● **YOUR OBJECTIVE**:
Every line of the records below from the line with "[transition-state theory on RPBE//r2SCAN+rVV10] bilayer-stepped" up to and including the line with "400 °C = 11.5" must be reproduced exactly, and no line outside that range.

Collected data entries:

Calculated properties

[transition-state theory on RPBE//r2SCAN+rVV10] slab of Si(110) whose top-layer atoms are each capped with one H, etch step (*Si)(*SiH)SiF2 + HF(g) + H2O(g) → (*Si)SiF3 + *SiH2 + H2O(g) (HF breaking the Si-Si chain bond, with H2O as the proton's relay; once the site has reacted with 1 HF), 1.25 nm² slab model (remark: r2SCAN+rVV10 missed its lab check on barriers; a lower path may exist): log10 of the elementary-step rate constant in s⁻¹ from the adsorbed state at T = 25 °C = -15.8, log10 of the elementary-step rate constant in s⁻¹ from the adsorbed state at T = 250 °C = -4.4
[transition-state theory on r2SCAN+rVV10] otherwise H-terminated Si(001)-(2×1), reaction F* + H* → HF(g) (recombinative desorption) at neighbouring atoms of two dimers in one row (Ge-F and Ge-H), lateral cell area of 2.36 nm² (remark: this method missed its lab check on barriers; a state with two lone dangling bonds may have a lower, spin-polarized form; the products lie above the transition state): log10 of the rate constant in s⁻¹ at 400 °C = -0.5, log10 of the rate constant in s⁻¹ at 600 °C = 2.6, log10 of the rate constant in s⁻¹ at 800 °C = 4.6, log10 of the rate constant in s⁻¹ at 1000 °C = 6.0
[transition-state theory on ωB97M-V//r2SCAN+rVV10 with a CCSD(T) cluster correction] amorphous SiO2 with 4.1×10¹⁴ OH/cm², reaction O-SiH(NMe2)2* + H2O → O-SiH(NMe2)(OH)* + HNMe2 (co-reactant's ligand exchange; following O-H* + SiH(NMe2)3 → O-SiH(NMe2)2* + HNMe2; the grafted Si is bonded to one O of the surface), lateral cell area of 1.45 nm² (remark: r2SCAN+rVV10 missed its lab check on barriers; a higher saddle may lie on the way; one patch of a glass that a learned potential made): log10 k_ads→TS (k in s⁻¹) at 300 °C = 9.3, log10 k_ads→TS (k in s⁻¹) at 400 °C = 9.9
[transition-state theory on RPBE//r2SCAN+rVV10] bilayer-stepped 4H-SiC(0001), otherwise H-saturated, reaction NH3(g) → NH2* + H* (dissociative adsorption; NH2 goes to the Si atom and H to the C atom) at an atom of a step's edge and a top atom bonded to it (bare C and bare Si), lateral cell area of 2.62 nm² (remark: r2SCAN+rVV10 missed its lab check on barriers): log10 k_ads→TS (k in s⁻¹) at 1100 °C = 10.7, log10 k_ads→TS (k in s⁻¹) at 1350 °C = 11.1, log10 k_ads→TS (k in s⁻¹) at 1600 °C = 11.3
[transition-state theory on rev-vdW-DF2//r2SCAN+rVV10] otherwise adsorbate-free Ge(111)-2×2 with adatoms, reaction Cl* + H* → HCl(g) (recombinative desorption) at an adatom and the nearest rest atom (Ge-Cl and Ge-H), lateral cell area of 1.66 nm² (remark: r2SCAN+rVV10 missed its lab check on barriers; the products lie above the transition state): log10 of the rate constant in s⁻¹ at 300 °C = 5.0, log10 of the rate constant in s⁻¹ at 400 °C = 6.3, log10 of the rate constant in s⁻¹ at 500 °C = 7.2
[transition-state theory on HSE06-D3(BJ)//r2SCAN+rVV10] β-Si3N4(10-10) substrate with reactive-site densities of 4.5 NH2/nm² and 4.5 NH/nm², reaction N-H* + Hf(NMe2)4 → N-Hf(NMe2)3* + HNMe2 (first ligand exchange), lateral cell area of 1.32 nm² (remark: r2SCAN+rVV10 missed its lab check on barriers): log10 k_ads→TS (k in s⁻¹) at 100 °C = 10.6, log10 k_ads→TS (k in s⁻¹) at 200 °C = 11.0, log10 k_ads→TS (k in s⁻¹) at 300 °C = 11.3, log10 k_ads→TS (k in s⁻¹) at 400 °C = 11.5
[transition-state theory on HSE06-D3(BJ)//r2SCAN+rVV10] amorphous InGaZnO4 with 6.9 OH per nm², reaction O-H* + SiHCl3 → O-SiHCl2* + HCl (first ligand exchange), 1.16 nm² cell (remark: r2SCAN+rVV10 missed its lab check on barriers; a higher saddle may lie on the way; one patch of a glass that a learned potential made; other bonds change too): log10 surface reaction rate constant (s⁻¹, from the adsorbed state, 100 °C) = 7.2, log10 surface reaction rate constant (s⁻¹, from the adsorbed state, 200 °C) = 8.4, log10 surface reaction rate constant (s⁻¹, from the adsorbed state, 300 °C) = 9.2, log10 surface reaction rate constant (s⁻¹, from the adsorbed state, 400 °C) = 9.8
[transition-state theory on r2SCAN+rVV10] clean InAs(110), reaction Mg (adatom) + In (top layer) → Mg (top layer) + In (adatom) (an adatom's exchange into the top layer), 1.57 nm² cell (remark: not checked against measurements): log10 of the rate constant in s⁻¹ at 400 °C = 5.4, log10 of the rate constant in s⁻¹ at 550 °C = 6.7, log10 of the rate constant in s⁻¹ at 700 °C = 7.6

● **WRITTEN RESPONSE**:
[transition-state theory on RPBE//r2SCAN+rVV10] bilayer-stepped 4H-SiC(0001), otherwise H-saturated, reaction NH3(g) → NH2* + H* (dissociative adsorption; NH2 goes to the Si atom and H to the C atom) at an atom of a step's edge and a top atom bonded to it (bare C and bare Si), lateral cell area of 2.62 nm² (remark: r2SCAN+rVV10 missed its lab check on barriers): log10 k_ads→TS (k in s⁻¹) at 1100 °C = 10.7, log10 k_ads→TS (k in s⁻¹) at 1350 °C = 11.1, log10 k_ads→TS (k in s⁻¹) at 1600 °C = 11.3
[transition-state theory on rev-vdW-DF2//r2SCAN+rVV10] otherwise adsorbate-free Ge(111)-2×2 with adatoms, reaction Cl* + H* → HCl(g) (recombinative desorption) at an adatom and the nearest rest atom (Ge-Cl and Ge-H), lateral cell area of 1.66 nm² (remark: r2SCAN+rVV10 missed its lab check on barriers; the products lie above the transition state): log10 of the rate constant in s⁻¹ at 300 °C = 5.0, log10 of the rate constant in s⁻¹ at 400 °C = 6.3, log10 of the rate constant in s⁻¹ at 500 °C = 7.2
[transition-state theory on HSE06-D3(BJ)//r2SCAN+rVV10] β-Si3N4(10-10) substrate with reactive-site densities of 4.5 NH2/nm² and 4.5 NH/nm², reaction N-H* + Hf(NMe2)4 → N-Hf(NMe2)3* + HNMe2 (first ligand exchange), lateral cell area of 1.32 nm² (remark: r2SCAN+rVV10 missed its lab check on barriers): log10 k_ads→TS (k in s⁻¹) at 100 °C = 10.6, log10 k_ads→TS (k in s⁻¹) at 200 °C = 11.0, log10 k_ads→TS (k in s⁻¹) at 300 °C = 11.3, log10 k_ads→TS (k in s⁻¹) at 400 °C = 11.5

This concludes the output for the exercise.